Required action: Which lines of the data contain the string "beside"? Copy every one.

Collected data:

= Beginning of Section =

Surrogate-model predictions

At the ML-predicted HSE06 level, the Be_Si-Ni_Si complex in HfSiO4 (space group I41/amd) (remark: shallow levels aren't counted) shows a E(-3/-4) − E_VBM of 3.83 eV.

At the ML-predicted HSE06 level, the F interstitial and a single Cu interstitial on neighbouring sites in θ-Al2O3 (space group C2/m) (remark: shallow levels aren't counted) shows a E(+2/+1) − E_VBM of 1.01 eV.

According to surrogate HSE06, one Ge atom in place of a host Sc atom paired with Co at an interstitial site at nearest-neighbour distance in bixbyite Sc2O3 has an energy lowering upon pairing, Ge_Sc(-1) + Co_i(-1) → Ge_Sc–Co_i(-2) of 1.19 eV.

According to estimated HSE06, the Al_Hf-Hf_O pair in monoclinic HfO2 (space group P21/c) (remark: shallow levels aren't counted) has a (-2/-3) level measured from the valence band maximum of 5.57 eV.

At the ML-HSE06 level, a nearest-neighbor pair of a H interstitial and Re in place of one Al atom in wurtzite AlN (space group P63mc) shows a binding energy (attraction positive) for Re_Al(+2) + H_i(+1) → Re_Al–H_i(+3) of -1.05 eV.

At the estimated HSE06 level, a vacant O site beside Sc substituting for Si in α-quartz SiO2 shows a binding energy (positive if they attract) (Sc_Si(-1) + v_O(0) → Sc_Si–v_O(-1)) of 0.4 eV.

According to estimated r2SCAN, Co in interstitial configuration carrying total charge 0 in Ga2O3 (β-phase) has a migration energy of 0.07 eV.

According to ML-estimated r2SCAN, vacancy-mediated hydrogen diffusion in SiC (space group P63mc) (4H, on Si's site, paired with a vacancy of Si, charge +1) has a hopping barrier for long-range diffusion of 4.1 eV.

At the estimated HSE06 level, interstitially diffusing K with charge +1 in Cu2O (cuprite) shows a migration energy of 0.24 eV.

According to ML-HSE06, the Mg_Zn-Cr_i pair in wurtzite ZnO has an association energy for Mg_Zn(0) + Cr_i(+3) → Mg_Zn–Cr_i(+3) of -0.02 eV.

At the surrogate HSE06 level, Al on Ge's site next to Sc on Ge's site in SiGe, ordered as zinc blende (the real alloy is random) (remark: shallow levels aren't counted) shows a transition level above valence band (-1/-2) of 0.29 eV.

At the surrogate HSE06 level, In on Ga's site next to interstitial O in crystalline InGaZnO4, with Ga and Zn ordered in rows (remark: shallow levels aren't counted) shows a location of ε(0/-2) above the valence band edge of 2.57 eV.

Surrogate-model predictions

- 4H-SiC, P_Si-Li_i pair: estimated HSE06 (remark: shallow levels aren't counted) transition level above valence band (+2/0) 2.4 eV
- o-HfO2 (Pca21), complex of tungsten on the hafnium site and tungsten in place of one hafnium atom: ML-estimated HSE06 (remark: shallow levels aren't counted) transition level above valence band (+4/+3) 2.66 eV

Surrogate-model predictions

According to ML-r2SCAN+rVV10, the CuAu(001) (P4/mmm)/ZrRh3(100) (Pm-3m) interface has a separation work of 3.95 J/m2.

Machine-learning estimates, not calculations

Task: estimate the ML-predicted HSE06 result for C replacing a S atom beside substitutional Be on the Mo sublattice in bulk 2H-MoS2 (remark: shallow levels aren't counted).
Answer: transition level below conduction band (0/-1) 0.72 eV

Task: estimate the estimated HSE06 result for Ca on Ti's site next to Sr on Ti's site in rutile TiO2 [P42/mnm] (remark: shallow levels aren't counted).
Answer: E_C − ε(+1/0) 3.01 eV

Q: What does ML-estimated HSE06 give for one Zn atom in place of a host Zr atom in the first coordination shell of Ca substituting for Zr in Hf0.5Zr0.5O2 in hafnia's polar orthorhombic form, with Hf and Zr in alternate (001) planes (remark: shallow levels aren't counted)?
A: The transition level below conduction band (-1/-2) is 4.22 eV.

Q: What does ML-predicted HSE06 give for the Ga_As substitutional defect immediately neighbouring Zr substituting for Ga in zinc-blende GaAs [F-43m] (remark: shallow levels aren't counted)?
A: The distance of the +1/0 level below the conduction band is 1.18 eV.

Task: estimate the estimated HSE06 result for B on the Sc sublattice next to a single C interstitial in bixbyite Sc2O3 (remark: shallow levels aren't counted).
Answer: distance of the 0/-2 level below the conduction band 1.56 eV

Task: estimate the estimated HSE06 result for the nearest-neighbour pair of interstitial Mn and an extra N atom between lattice sites in monoclinic HfO2 [P21/c] (remark: shallow levels aren't counted).
Answer: energy of the -3/-4 transition below the conduction band bottom 0.59 eV

Q: What does surrogate HSE06 give for the Al_Si-N_i complex in 4H-SiC (remark: shallow levels aren't counted)?
A: The -1/-2 thermodynamic level below the CBM is 0.49 eV.

Task: estimate the ML-HSE06 result for interstitial Ni next to a vacancy left by a missing O atom in MgO [Fm-3m] (remark: shallow levels aren't counted).
Answer: transition level below conduction band (+4/+3) 5.31 eV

= End of Section =

Answer for this exercise:
At the estimated HSE06 level, a vacant O site beside Sc substituting for Si in α-quartz SiO2 shows a binding energy (positive if they attract) (Sc_Si(-1) + v_O(0) → Sc_Si–v_O(-1)) of 0.4 eV.
Task: estimate the ML-predicted HSE06 result for C replacing a S atom beside substitutional Be on the Mo sublattice in bulk 2H-MoS2 (remark: shallow levels aren't counted).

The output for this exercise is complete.